### Problem to work on:
Among the records that follow, set down only the lines from the one containing "At the rev-vdW-DF2 level, CH2C(O)CHNC*" to the one containing "Answer: me* 0.44 m_e", both included, exactly.

---------------

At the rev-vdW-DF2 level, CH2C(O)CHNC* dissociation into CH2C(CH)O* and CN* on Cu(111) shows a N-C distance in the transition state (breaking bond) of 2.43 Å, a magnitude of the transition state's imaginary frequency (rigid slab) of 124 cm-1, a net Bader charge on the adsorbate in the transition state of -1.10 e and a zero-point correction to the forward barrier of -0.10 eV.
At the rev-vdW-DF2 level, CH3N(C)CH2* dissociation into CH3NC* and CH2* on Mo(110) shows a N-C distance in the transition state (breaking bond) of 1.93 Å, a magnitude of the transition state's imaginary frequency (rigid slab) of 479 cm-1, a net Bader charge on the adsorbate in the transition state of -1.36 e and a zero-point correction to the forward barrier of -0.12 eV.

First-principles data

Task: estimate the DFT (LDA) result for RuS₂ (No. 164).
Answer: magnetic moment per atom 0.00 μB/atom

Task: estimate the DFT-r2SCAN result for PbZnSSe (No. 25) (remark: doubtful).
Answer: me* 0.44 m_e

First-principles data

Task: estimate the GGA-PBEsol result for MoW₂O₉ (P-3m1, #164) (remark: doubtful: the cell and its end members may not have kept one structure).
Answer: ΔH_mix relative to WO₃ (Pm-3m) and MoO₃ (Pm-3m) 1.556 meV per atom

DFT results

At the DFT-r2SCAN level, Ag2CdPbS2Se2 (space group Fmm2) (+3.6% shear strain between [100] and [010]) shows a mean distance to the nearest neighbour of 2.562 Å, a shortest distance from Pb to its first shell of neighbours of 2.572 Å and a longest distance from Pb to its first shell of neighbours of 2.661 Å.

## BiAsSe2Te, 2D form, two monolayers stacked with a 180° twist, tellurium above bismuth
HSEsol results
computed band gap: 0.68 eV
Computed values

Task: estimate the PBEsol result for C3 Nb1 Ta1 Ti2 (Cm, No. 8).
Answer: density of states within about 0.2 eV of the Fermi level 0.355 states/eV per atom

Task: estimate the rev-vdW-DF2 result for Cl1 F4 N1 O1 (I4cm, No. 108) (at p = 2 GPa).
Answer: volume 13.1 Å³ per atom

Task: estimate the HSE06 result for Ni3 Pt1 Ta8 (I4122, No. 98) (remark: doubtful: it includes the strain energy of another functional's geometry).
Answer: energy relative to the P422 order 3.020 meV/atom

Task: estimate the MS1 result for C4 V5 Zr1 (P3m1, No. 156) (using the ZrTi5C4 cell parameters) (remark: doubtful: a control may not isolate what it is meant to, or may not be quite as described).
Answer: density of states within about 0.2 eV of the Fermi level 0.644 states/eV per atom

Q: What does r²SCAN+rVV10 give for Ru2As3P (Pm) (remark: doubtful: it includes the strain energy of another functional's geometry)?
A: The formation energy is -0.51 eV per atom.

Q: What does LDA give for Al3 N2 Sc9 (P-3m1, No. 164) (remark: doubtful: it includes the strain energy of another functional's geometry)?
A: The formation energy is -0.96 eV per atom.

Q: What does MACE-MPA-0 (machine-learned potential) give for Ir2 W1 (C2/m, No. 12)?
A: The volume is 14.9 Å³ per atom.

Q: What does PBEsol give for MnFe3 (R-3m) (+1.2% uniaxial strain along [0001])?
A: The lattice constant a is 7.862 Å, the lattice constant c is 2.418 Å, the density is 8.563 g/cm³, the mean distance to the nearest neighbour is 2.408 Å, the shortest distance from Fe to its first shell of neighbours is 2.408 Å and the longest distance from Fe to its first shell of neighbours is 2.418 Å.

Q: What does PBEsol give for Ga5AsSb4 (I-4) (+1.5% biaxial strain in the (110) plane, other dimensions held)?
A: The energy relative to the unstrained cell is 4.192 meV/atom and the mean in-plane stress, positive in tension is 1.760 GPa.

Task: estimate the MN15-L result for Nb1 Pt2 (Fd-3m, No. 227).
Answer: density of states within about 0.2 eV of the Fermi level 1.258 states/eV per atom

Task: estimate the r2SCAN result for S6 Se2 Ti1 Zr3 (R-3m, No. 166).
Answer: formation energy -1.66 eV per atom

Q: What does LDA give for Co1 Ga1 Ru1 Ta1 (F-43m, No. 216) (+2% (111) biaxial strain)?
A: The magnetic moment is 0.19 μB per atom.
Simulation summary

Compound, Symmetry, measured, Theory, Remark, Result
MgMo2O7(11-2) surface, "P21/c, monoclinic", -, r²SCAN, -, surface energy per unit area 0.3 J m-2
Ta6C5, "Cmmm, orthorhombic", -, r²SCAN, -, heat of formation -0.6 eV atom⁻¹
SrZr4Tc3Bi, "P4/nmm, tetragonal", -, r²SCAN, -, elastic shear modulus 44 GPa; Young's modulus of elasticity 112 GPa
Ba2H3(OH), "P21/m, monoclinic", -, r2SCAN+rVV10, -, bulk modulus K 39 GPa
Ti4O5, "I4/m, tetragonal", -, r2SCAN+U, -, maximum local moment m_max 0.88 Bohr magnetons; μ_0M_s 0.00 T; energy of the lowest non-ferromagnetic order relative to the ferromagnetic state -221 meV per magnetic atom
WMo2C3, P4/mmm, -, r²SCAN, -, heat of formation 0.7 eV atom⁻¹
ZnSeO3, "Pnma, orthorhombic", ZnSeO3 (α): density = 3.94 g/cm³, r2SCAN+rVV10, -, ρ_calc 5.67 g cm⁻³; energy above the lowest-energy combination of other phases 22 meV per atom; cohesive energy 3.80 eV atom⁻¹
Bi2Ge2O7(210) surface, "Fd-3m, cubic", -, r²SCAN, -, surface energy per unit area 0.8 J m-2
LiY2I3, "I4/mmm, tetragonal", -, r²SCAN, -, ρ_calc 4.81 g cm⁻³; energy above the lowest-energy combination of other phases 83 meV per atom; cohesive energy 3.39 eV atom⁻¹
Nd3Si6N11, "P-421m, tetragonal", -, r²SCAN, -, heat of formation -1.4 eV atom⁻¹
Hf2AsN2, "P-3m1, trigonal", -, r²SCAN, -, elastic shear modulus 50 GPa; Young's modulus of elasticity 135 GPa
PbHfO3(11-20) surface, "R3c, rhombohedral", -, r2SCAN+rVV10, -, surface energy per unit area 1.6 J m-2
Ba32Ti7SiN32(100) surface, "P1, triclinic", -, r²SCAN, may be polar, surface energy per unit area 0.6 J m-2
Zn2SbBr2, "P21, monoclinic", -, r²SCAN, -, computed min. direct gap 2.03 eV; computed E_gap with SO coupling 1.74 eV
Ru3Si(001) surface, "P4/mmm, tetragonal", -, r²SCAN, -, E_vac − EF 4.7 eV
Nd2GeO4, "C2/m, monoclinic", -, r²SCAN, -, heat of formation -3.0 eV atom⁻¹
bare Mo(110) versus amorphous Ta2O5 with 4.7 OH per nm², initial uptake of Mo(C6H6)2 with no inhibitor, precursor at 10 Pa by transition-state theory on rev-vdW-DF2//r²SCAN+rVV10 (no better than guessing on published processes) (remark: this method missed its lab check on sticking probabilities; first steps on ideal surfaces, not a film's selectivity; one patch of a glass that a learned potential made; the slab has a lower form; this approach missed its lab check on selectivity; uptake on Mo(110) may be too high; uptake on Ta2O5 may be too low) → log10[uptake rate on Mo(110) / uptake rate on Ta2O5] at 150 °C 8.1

---------------

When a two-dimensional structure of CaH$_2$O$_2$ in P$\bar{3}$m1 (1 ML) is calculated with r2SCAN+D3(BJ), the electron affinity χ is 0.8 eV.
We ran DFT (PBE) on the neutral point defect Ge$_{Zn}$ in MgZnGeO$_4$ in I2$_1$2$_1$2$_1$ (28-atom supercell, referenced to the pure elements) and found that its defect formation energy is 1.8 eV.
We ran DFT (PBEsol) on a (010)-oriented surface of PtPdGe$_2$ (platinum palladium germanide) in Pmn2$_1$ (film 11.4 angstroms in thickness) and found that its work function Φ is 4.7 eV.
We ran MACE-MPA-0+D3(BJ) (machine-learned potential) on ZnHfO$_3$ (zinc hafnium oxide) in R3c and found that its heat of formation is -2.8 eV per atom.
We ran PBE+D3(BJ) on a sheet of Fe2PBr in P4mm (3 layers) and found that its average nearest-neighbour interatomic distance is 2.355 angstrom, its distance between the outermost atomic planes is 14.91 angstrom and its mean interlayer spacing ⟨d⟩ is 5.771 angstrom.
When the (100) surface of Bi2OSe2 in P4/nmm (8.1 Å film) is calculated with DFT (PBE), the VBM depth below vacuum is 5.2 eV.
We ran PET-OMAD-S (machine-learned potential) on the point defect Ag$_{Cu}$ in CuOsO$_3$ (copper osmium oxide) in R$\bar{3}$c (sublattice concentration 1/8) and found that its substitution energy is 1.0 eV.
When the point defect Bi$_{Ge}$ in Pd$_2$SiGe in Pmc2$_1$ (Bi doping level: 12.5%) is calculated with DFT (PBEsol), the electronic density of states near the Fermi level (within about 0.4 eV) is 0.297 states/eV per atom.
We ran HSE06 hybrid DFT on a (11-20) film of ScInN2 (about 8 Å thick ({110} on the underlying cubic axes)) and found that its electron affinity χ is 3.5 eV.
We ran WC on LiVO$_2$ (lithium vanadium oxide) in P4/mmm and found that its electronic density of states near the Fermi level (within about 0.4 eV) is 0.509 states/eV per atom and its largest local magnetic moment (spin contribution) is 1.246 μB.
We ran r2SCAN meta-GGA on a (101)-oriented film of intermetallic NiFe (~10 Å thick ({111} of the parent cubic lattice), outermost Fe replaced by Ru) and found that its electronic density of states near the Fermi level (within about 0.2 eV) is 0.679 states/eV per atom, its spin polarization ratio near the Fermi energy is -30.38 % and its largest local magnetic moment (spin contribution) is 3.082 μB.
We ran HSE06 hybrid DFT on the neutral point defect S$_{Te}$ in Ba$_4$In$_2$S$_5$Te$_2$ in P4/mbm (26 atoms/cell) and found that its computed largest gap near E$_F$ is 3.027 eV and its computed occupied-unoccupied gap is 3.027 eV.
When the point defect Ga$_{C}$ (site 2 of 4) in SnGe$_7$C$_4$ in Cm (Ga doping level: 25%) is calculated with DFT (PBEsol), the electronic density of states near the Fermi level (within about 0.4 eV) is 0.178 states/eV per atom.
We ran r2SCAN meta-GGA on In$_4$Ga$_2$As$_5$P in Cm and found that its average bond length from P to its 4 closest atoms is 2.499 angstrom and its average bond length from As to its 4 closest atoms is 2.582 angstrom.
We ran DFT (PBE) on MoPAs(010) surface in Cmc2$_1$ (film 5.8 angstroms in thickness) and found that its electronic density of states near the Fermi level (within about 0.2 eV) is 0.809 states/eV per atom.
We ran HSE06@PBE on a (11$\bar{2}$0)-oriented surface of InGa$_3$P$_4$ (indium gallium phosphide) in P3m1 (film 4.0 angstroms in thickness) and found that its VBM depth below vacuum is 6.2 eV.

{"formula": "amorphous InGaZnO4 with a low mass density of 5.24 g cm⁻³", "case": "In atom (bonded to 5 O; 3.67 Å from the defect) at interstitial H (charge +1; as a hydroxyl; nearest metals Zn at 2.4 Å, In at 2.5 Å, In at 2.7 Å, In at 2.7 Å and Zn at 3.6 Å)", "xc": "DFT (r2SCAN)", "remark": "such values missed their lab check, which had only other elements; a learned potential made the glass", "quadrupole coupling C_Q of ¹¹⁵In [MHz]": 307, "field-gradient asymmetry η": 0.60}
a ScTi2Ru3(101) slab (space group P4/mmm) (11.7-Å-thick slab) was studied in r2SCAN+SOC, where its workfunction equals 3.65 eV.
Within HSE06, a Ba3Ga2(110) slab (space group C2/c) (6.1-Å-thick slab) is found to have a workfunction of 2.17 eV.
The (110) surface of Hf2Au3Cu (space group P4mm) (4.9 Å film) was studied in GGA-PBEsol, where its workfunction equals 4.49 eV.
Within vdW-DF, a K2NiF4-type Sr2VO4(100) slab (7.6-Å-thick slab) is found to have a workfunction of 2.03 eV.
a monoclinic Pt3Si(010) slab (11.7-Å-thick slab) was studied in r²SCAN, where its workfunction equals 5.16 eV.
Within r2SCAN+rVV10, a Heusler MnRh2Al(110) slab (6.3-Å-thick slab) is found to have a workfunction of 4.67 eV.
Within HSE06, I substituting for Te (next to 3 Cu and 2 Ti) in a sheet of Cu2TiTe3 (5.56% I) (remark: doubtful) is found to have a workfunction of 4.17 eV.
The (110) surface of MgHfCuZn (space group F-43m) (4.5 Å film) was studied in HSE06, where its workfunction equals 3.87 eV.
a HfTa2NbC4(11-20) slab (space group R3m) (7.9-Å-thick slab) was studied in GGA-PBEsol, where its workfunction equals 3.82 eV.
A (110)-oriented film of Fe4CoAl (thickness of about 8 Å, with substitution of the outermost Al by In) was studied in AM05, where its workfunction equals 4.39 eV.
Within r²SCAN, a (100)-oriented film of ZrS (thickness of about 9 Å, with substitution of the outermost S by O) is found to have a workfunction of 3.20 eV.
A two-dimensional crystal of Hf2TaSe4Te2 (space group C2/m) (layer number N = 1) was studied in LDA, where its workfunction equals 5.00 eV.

---------------

### Response to the task:
At the rev-vdW-DF2 level, CH2C(O)CHNC* dissociation into CH2C(CH)O* and CN* on Cu(111) shows a N-C distance in the transition state (breaking bond) of 2.43 Å, a magnitude of the transition state's imaginary frequency (rigid slab) of 124 cm-1, a net Bader charge on the adsorbate in the transition state of -1.10 e and a zero-point correction to the forward barrier of -0.10 eV.
At the rev-vdW-DF2 level, CH3N(C)CH2* dissociation into CH3NC* and CH2* on Mo(110) shows a N-C distance in the transition state (breaking bond) of 1.93 Å, a magnitude of the transition state's imaginary frequency (rigid slab) of 479 cm-1, a net Bader charge on the adsorbate in the transition state of -1.36 e and a zero-point correction to the forward barrier of -0.12 eV.

First-principles data

Task: estimate the DFT (LDA) result for RuS₂ (No. 164).
Answer: magnetic moment per atom 0.00 μB/atom

Task: estimate the DFT-r2SCAN result for PbZnSSe (No. 25) (remark: doubtful).
Answer: me* 0.44 m_e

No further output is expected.